Your goal →
The required answer is each line in the entries below where "biaxial" occurs.

Raw data →
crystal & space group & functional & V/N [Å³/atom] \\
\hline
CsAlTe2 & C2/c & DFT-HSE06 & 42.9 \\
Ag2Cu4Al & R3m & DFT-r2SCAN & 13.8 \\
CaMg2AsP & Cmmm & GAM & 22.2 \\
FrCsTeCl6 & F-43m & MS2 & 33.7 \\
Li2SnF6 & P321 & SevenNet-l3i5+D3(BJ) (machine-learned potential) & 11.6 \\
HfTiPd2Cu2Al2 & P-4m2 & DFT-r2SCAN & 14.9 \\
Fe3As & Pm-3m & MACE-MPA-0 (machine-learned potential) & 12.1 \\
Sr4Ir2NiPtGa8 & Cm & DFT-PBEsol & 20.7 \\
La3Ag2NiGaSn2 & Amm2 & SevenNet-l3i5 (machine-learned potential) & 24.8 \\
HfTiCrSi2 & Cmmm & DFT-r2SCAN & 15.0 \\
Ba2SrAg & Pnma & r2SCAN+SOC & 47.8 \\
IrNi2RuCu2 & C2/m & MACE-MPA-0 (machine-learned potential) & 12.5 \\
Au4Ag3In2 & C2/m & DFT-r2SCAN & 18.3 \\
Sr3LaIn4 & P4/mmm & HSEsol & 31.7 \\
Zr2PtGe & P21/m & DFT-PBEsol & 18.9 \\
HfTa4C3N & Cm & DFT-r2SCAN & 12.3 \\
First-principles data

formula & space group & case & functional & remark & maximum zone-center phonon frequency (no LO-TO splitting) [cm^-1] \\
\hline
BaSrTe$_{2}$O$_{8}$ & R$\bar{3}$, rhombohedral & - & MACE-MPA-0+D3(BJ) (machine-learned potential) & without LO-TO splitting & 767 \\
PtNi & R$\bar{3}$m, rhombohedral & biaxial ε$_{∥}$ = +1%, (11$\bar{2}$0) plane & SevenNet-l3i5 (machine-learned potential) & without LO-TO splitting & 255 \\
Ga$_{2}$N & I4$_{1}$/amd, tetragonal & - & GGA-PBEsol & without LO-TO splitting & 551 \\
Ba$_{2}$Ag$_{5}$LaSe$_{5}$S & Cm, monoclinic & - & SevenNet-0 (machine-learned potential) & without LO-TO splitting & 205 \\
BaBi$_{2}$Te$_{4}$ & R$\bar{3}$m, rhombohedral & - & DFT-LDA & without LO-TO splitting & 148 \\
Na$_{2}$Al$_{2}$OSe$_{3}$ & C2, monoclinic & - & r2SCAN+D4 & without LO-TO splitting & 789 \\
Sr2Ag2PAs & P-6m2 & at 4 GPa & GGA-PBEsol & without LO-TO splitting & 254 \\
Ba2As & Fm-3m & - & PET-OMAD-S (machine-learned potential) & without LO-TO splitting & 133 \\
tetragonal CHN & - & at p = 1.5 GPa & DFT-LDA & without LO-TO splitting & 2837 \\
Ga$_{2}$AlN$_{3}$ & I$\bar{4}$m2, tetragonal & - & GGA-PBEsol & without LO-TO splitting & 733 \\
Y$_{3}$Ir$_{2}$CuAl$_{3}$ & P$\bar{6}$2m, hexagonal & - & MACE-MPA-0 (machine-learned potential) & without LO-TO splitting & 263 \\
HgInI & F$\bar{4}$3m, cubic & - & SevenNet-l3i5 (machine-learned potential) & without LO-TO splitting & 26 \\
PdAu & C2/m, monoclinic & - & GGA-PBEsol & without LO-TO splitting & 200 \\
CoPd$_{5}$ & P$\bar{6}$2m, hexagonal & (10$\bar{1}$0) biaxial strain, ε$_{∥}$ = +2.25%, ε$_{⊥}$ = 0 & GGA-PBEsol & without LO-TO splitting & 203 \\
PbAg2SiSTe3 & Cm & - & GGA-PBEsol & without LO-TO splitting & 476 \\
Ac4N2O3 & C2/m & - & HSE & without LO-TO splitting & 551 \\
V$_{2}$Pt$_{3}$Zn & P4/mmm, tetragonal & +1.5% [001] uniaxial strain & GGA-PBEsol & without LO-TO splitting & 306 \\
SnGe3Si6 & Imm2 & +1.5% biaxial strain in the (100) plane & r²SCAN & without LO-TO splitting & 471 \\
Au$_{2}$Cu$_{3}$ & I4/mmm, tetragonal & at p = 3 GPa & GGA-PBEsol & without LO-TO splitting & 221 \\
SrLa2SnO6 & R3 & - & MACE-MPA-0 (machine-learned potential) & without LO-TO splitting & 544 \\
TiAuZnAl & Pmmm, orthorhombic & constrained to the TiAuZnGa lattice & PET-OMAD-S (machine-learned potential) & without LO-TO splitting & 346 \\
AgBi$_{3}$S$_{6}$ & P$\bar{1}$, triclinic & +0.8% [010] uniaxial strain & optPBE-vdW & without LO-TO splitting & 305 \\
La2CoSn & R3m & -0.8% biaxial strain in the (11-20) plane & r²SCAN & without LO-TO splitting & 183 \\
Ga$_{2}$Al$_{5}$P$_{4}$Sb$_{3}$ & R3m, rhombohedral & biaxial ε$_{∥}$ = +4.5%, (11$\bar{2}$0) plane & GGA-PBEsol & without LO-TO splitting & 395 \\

Solution to this problem →
PtNi & R$\bar{3}$m, rhombohedral & biaxial ε$_{∥}$ = +1%, (11$\bar{2}$0) plane & SevenNet-l3i5 (machine-learned potential) & without LO-TO splitting & 255 \\
CoPd$_{5}$ & P$\bar{6}$2m, hexagonal & (10$\bar{1}$0) biaxial strain, ε$_{∥}$ = +2.25%, ε$_{⊥}$ = 0 & GGA-PBEsol & without LO-TO splitting & 203 \\
SnGe3Si6 & Imm2 & +1.5% biaxial strain in the (100) plane & r²SCAN & without LO-TO splitting & 471 \\
La2CoSn & R3m & -0.8% biaxial strain in the (11-20) plane & r²SCAN & without LO-TO splitting & 183 \\
Ga$_{2}$Al$_{5}$P$_{4}$Sb$_{3}$ & R3m, rhombohedral & biaxial ε$_{∥}$ = +4.5%, (11$\bar{2}$0) plane & GGA-PBEsol & without LO-TO splitting & 395 \\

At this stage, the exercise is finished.